Exercise description: Once you reach the line holding "Mg$_2$In$_4$Se$_3$S$_5$ & Cm & HSE & 1.45 \\", write out that line and every later one exactly, ending with the last line of the data; write nothing else.

----------

Computed values

Q: What does r2SCAN+rVV10 give for a loss peak (mostly the O-H stretch of OH bonded to Si; the lower in wavenumber of 2 such) in the infrared difference spectrum (after less before, reacting groups only, field normal to the surface, 20 cm-1 line width) of the step O-H* + Si(nPr)Cl3 → O-Si(nPr)Cl2* + HCl on amorphous SiO2 with 4.1 OH per nm² (1.5 nm² cell) (remark: not checked against measurements; one small patch, and a learned potential made the glass; the product may have lower forms)?
A: The equivalent single-line IR intensity of the bleach (peak-height basis, per cell) is 5.3 km/mol.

First-principles data

formula & symmetry & method & computed direct band gap [eV] \\
\hline
Mg$_2$In$_4$Se$_3$S$_5$ & Cm & HSE & 1.45 \\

Calculated properties

Formula	Space group	Case	Functional	Remark	Result
bare Mo(110)	-	reaction BuSH → SBu* + H* (by S-H scission; BuSH = butanethiol), 1.12 nm² cell, gas at 10 Pa	transition-state theory on optB88-vdW//r2SCAN+rVV10	r2SCAN+rVV10 missed its lab check on sticking probabilities	activation energy of the reaction from the adsorbed state, from the local Arrhenius slope at 250 °C 0.15 eV; log10 of the forward rate constant from the adsorbed state (s⁻¹) at 250 °C 10.9; decadic logarithm of the reverse reaction rate constant, k in s⁻¹, at 250 °C -4.7; base-10 logarithm of the reactive sticking coefficient, 250 °C 0.0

----------

Exercise solution:
Mg$_2$In$_4$Se$_3$S$_5$ & Cm & HSE & 1.45 \\

Calculated properties

Formula	Space group	Case	Functional	Remark	Result
bare Mo(110)	-	reaction BuSH → SBu* + H* (by S-H scission; BuSH = butanethiol), 1.12 nm² cell, gas at 10 Pa	transition-state theory on optB88-vdW//r2SCAN+rVV10	r2SCAN+rVV10 missed its lab check on sticking probabilities	activation energy of the reaction from the adsorbed state, from the local Arrhenius slope at 250 °C 0.15 eV; log10 of the forward rate constant from the adsorbed state (s⁻¹) at 250 °C 10.9; decadic logarithm of the reverse reaction rate constant, k in s⁻¹, at 250 °C -4.7; base-10 logarithm of the reactive sticking coefficient, 250 °C 0.0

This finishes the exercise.